Your goal
Lines from the line with "C on Al's site" to the line with "the aqueous cleavage of the Ge-Si" in the entries below, and only those, must be output exactly, with both ends included.

Provided data
Calculated properties

Within HISS, fluorine incorporated in place of oxygen in an amorphous oxide of In, Ga and Zn in the atomic ratio 1:4:1 (at an O site originally bonded to Ga at 1.81 Å, Ga at 1.93 Å, Ga at 1.94 Å) (remark: a learned potential made the glass; not checked against measurements; one site in one model) is found to have a reaction energy of filling the O vacancy (negative if favourable) (from ½F2, charge 0 when empty and +1 when filled, Fermi level at the conduction band minimum) of -4.41 eV and a reaction energy of filling the O vacancy (negative if favourable) (from ½F2, charge +2 when empty and +1 when filled, Fermi level at the conduction band minimum) of -6.07 eV.
the reaction 2 NH2* → NH3* + NH* on Hf/N-terminated HfN(100) was studied in harmonic transition-state theory on r²SCAN+rVV10//rev-vdW-DF2 (remark: the same calculation in rev-vdW-DF2 missed its lab check on barriers; the program warned about an electronic state), where its log10 of the forward rate constant in s⁻¹ (200 °C, per site at unit coverages) equals 2.7, its log10 of the forward rate constant in s⁻¹ (300 °C, per site at unit coverages) equals 5.0 and its log10 of the forward rate constant in s⁻¹ (400 °C, per site at unit coverages) equals 6.5.
Within ωB97X-D3(BJ), gaseous VH3⁺ (quartet, rearranged, cation of: vanadium trihydride) is found to have a harmonic wavenumber (mode 1 of 6 in ascending order) of 391 cm-1, a harmonic wavenumber (mode 2 of 6 in ascending order) of 392 cm-1, a harmonic wavenumber (mode 3 of 6 in ascending order) of 666 cm-1, a harmonic wavenumber (mode 4 of 6 in ascending order) of 1049 cm-1, a harmonic wavenumber (mode 5 of 6 in ascending order) of 1855 cm-1 and a harmonic wavenumber (mode 6 of 6 in ascending order) of 4080 cm-1.
Within HSE06, silver on the indium site (AgIn) in ZnInGaO<sub>4</sub> [R3m, No. 160] (remark: less sure for a partly filled d or f shell; the host's gap may be too narrow) is found to have a transition level above valence band (+1/0) of 0.78 eV, a transition level below conduction band (+1/0) of 2.26 eV, a transition level above valence band (0/-1) of 1.79 eV, a transition level below conduction band (0/-1) of 1.24 eV, a transition level above valence band (-1/-2) of 2.71 eV and a transition level below conduction band (-1/-2) of 0.33 eV.
C on Al's site next to a vacancy of Al in alpha-Al2O3 [R-3c] (charge +2, spin 2, about C1 symmetry, nucleus: O with 4 Al at 1.87 to 2.00 Å, 4.9 Å from the atom with the most spin) was studied in HSE06 (remark: the ground state is unsure), where its principal ¹⁷O hyperfine value (smallest in size) equals -0.90 MHz, its principal ¹⁷O hyperfine value (middle in size) equals -1.15 MHz, its principal ¹⁷O hyperfine value (largest in size) equals -20.0 MHz and its core-polarization part of the isotropic ¹⁷O hyperfine coupling equals 5.27 MHz.
Within optB88-vdW//rev-vdW-DF2, CCHCHCCHC(ads) → CCHCHC(ads) + CHC(ads) on O-covered Rh(111), initial O coverage 6.0 atoms nm⁻² (1.01 nm² cell) (remark: not checked against measurements) is found to have a reaction energy (each species adsorbed separately) of 0.98 eV.
trisilylamine adsorbed on bare Cu(111) (coverage 1.14 per nm², intact) was studied in r²SCAN+rVV10, where its shortest bond from adsorbate Si to surface Cu equals 2.36 Å, its shortest bond from adsorbate N to surface Cu equals 2.34 Å, its shortest bond from adsorbate H to surface Cu equals 1.62 Å, its largest change in Si-H bond length on adsorption equals 0.167 Å and its largest change in Si-N bond length on adsorption equals 0.039 Å.
the aqueous cleavage of the Ge-Si bond of Ge(OH)3-SiH3 (a cluster model of SiGe) by OH⁻ (3 further explicit waters, etchant at 1 mol/L, associative path) was studied in ωB97M-V/SMD//B3LYP-D4 (remark: this method missed its lab check; ωB97M-V's barriers for Ge and SiGe are far above those from measured etch rates), where its Gibbs energy barrier at 25 °C (largest rise from the reactants or any minimum reached first) equals 80.9 kJ/mol, its log10 of the Eyring rate per bond in s⁻¹ (25 °C, 1 mol/L of etchant) equals -1.4 and its log10 of the second-order Eyring rate constant per bond in L mol⁻¹ s⁻¹ (25 °C, dilute limit) equals -1.4.
Within HSE06 on r²SCAN+rVV10 geometries, Ce-substituted polar orthorhombic HfO<sub>2</sub> (12.5% of cation sites) with plane-by-plane dopant filling of adjacent cation planes normal to the Pca2_1 c axis (stress-free, Hf28Ce4O64 cell, uniform polarization reversal through the tetragonal structure) (remark: not checked against measurements) is found to have a switching barrier of 50.4 meV per formula unit.
Within PBE0-D3(BJ)/SMD//B3LYP-D4, the aqueous cleavage of the Hf-O bond of Hf(OH)3-OHf(OH)3 (a cluster model of HfO2) by oxalic acid (3 further explicit waters, etchant at 1 mol/L, a path on which the metal first binds the new group) (remark: this method missed its lab check; the change with temperature is unreliable; rough, as its top isn't a saddle; the metal has fewer neighbors than in many solids, so may react far more easily than its film; the metal may hold too few waters; ωB97M-V's barriers on metals are below measured ones; forms with a further bridge, which can be much lower, were left out) is found to have a log10 of the Eyring rate per bond in s⁻¹ (80 °C, 1 mol/L of etchant) of 4.8.
Within r²SCAN+rVV10, the etch step (*Si)2Si(OH)2 + H2O2(g) → (*Si)Si(OH)3 + *Si(OH) (H2O2 breaking the Si-Si back bond; once the site has reacted with 1 H2O) on Si(100)-(2×1), with one H on each dimer atom (1.18 nm² cell) (remark: not checked against measurements) is found to have a reaction energy (from the separated reactants to the product) of -4.99 eV.
A Ga atom (bonded to 5 O at 1.90 to 2.01 Å) (the higher in coupling of 2 such) in amorphous Ga<sub>2</sub>O<sub>3</sub> (a-Ga<sub>2</sub>O<sub>3</sub>) (defect-free, quenched sample 4) was studied in LAK on r²SCAN geometries (remark: such values missed their lab check; a learned potential made the glass), where its quadrupole coupling C_Q of ⁷¹Ga equals 24.5 MHz.
Within B2GP-PLYP-D3(BJ)//ωB97X-D3(BJ), the gas-phase ion-pair formation e⁻ + c-C4H2F6 → C4H2F5⁺ (SMILES F[C]1CC(F)(F)C1(F)F) + F⁻ + e⁻ (parent molecule: 1,1,2,2,3,3-hexafluorocyclobutane) (remark: not checked against measurements) is found to have a thermochemical threshold energy at 0 K of 10.55 eV.
Within transition-state theory on r²SCAN+rVV10, the reaction Hf(NMe2)4 → C8H23HfN4* + H* (by C-H scission; Hf(NMe2)4 = tetrakis(dimethylamido)hafnium) at a full inhibitor layer of (dimethylamino)trimethylsilane (bound by SiMe3(NMe2) → SiC5H14N* + ½ H2; 2.0 per nm²), less one molecule per cell, on clean Mo(110) (1.54 nm² cell, gas at 10 Pa) (remark: not checked against measurements; assumes that the H is carried off; with estimated vibrations) is found to have a log10 of the net rate per site in s⁻¹, ignoring competing reactions (150 °C) of 4.1, a log10 of the net rate per site in s⁻¹, ignoring competing reactions (250 °C) of 4.1 and a log10 of the net rate per site in s⁻¹, ignoring competing reactions (350 °C) of 4.0.
the unimolecular decomposition MoF<sub>3</sub>⁻ → F + MoF<sub>2</sub>⁻ in vacuum was studied in ωB97M-V//ωB97X-D3(BJ) (remark: not checked against measurements; a ground state's spin is unsure), where its dissociation energy at 0 K equals 5.35 eV.
Within ωB97M-V//ωB97X-D3(BJ), electron-impact dissociative attachment of AlHFCl gas forming AlFCl and H⁻ (remark: not checked against measurements) is found to have a thermochemical threshold energy at 0 K of 2.90 eV.
Within ωB97X-D3(BJ), TS(Si(OCH<sub>3</sub>)<sub>4</sub> + H → Si(OCH<sub>2</sub>)(OCH<sub>3</sub>)<sub>3</sub> + H<sub>2</sub>, gas-phase abstraction) (doublet path) is found to have a magnitude of the imaginary frequency of 1414 cm-1, a total Hirshfeld charge on the first reactant's atoms of 0.04 e and a net spin population on the first reactant's atoms of 0.57.
Within r2SCAN, an In atom (bonded to 5 O; 3.63 Å from the defect) at interstitial H (charge -1; as H on metal; nearest metals Zn at 1.6 Å, Ga at 1.8 Å, Zn at 2.8 Å, Zn at 2.9 Å and Ga at 2.9 Å) in amorphous In-Ga-Zn oxide (In:Ga:Zn = 1:3:2) (remark: such values missed their lab check, which had only other elements; a learned potential made the glass; usually not the lowest form at this charge) is found to have a quadrupole coupling C_Q of ¹¹⁵In of -157 MHz and a field-gradient asymmetry η of 0.61.
Within r²SCAN+rVV10, the reaction CH3* + H* → CH4(g) (recombinative desorption) at an atom of a step's edge and a top atom bonded to it (Si-CH3 and C-H) on otherwise H-passivated 4H-SiC(000-1) surface with bilayer-high steps (2.62 nm² cell) (remark: this method missed its lab check on barriers) is found to have an activation barrier of 3.38 eV and a reverse barrier (from the adsorbed products) of 0.99 eV.
the splitting of a free BHF<sub>2</sub> molecule into neutral BF<sub>2</sub> and H fragments was studied in CCSD(T)//ωB97X-D3(BJ) (remark: not checked against measurements), where its bond dissociation energy at 0 K equals 4.64 eV.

Solved exercise
C on Al's site next to a vacancy of Al in alpha-Al2O3 [R-3c] (charge +2, spin 2, about C1 symmetry, nucleus: O with 4 Al at 1.87 to 2.00 Å, 4.9 Å from the atom with the most spin) was studied in HSE06 (remark: the ground state is unsure), where its principal ¹⁷O hyperfine value (smallest in size) equals -0.90 MHz, its principal ¹⁷O hyperfine value (middle in size) equals -1.15 MHz, its principal ¹⁷O hyperfine value (largest in size) equals -20.0 MHz and its core-polarization part of the isotropic ¹⁷O hyperfine coupling equals 5.27 MHz.
Within optB88-vdW//rev-vdW-DF2, CCHCHCCHC(ads) → CCHCHC(ads) + CHC(ads) on O-covered Rh(111), initial O coverage 6.0 atoms nm⁻² (1.01 nm² cell) (remark: not checked against measurements) is found to have a reaction energy (each species adsorbed separately) of 0.98 eV.
trisilylamine adsorbed on bare Cu(111) (coverage 1.14 per nm², intact) was studied in r²SCAN+rVV10, where its shortest bond from adsorbate Si to surface Cu equals 2.36 Å, its shortest bond from adsorbate N to surface Cu equals 2.34 Å, its shortest bond from adsorbate H to surface Cu equals 1.62 Å, its largest change in Si-H bond length on adsorption equals 0.167 Å and its largest change in Si-N bond length on adsorption equals 0.039 Å.
the aqueous cleavage of the Ge-Si bond of Ge(OH)3-SiH3 (a cluster model of SiGe) by OH⁻ (3 further explicit waters, etchant at 1 mol/L, associative path) was studied in ωB97M-V/SMD//B3LYP-D4 (remark: this method missed its lab check; ωB97M-V's barriers for Ge and SiGe are far above those from measured etch rates), where its Gibbs energy barrier at 25 °C (largest rise from the reactants or any minimum reached first) equals 80.9 kJ/mol, its log10 of the Eyring rate per bond in s⁻¹ (25 °C, 1 mol/L of etchant) equals -1.4 and its log10 of the second-order Eyring rate constant per bond in L mol⁻¹ s⁻¹ (25 °C, dilute limit) equals -1.4.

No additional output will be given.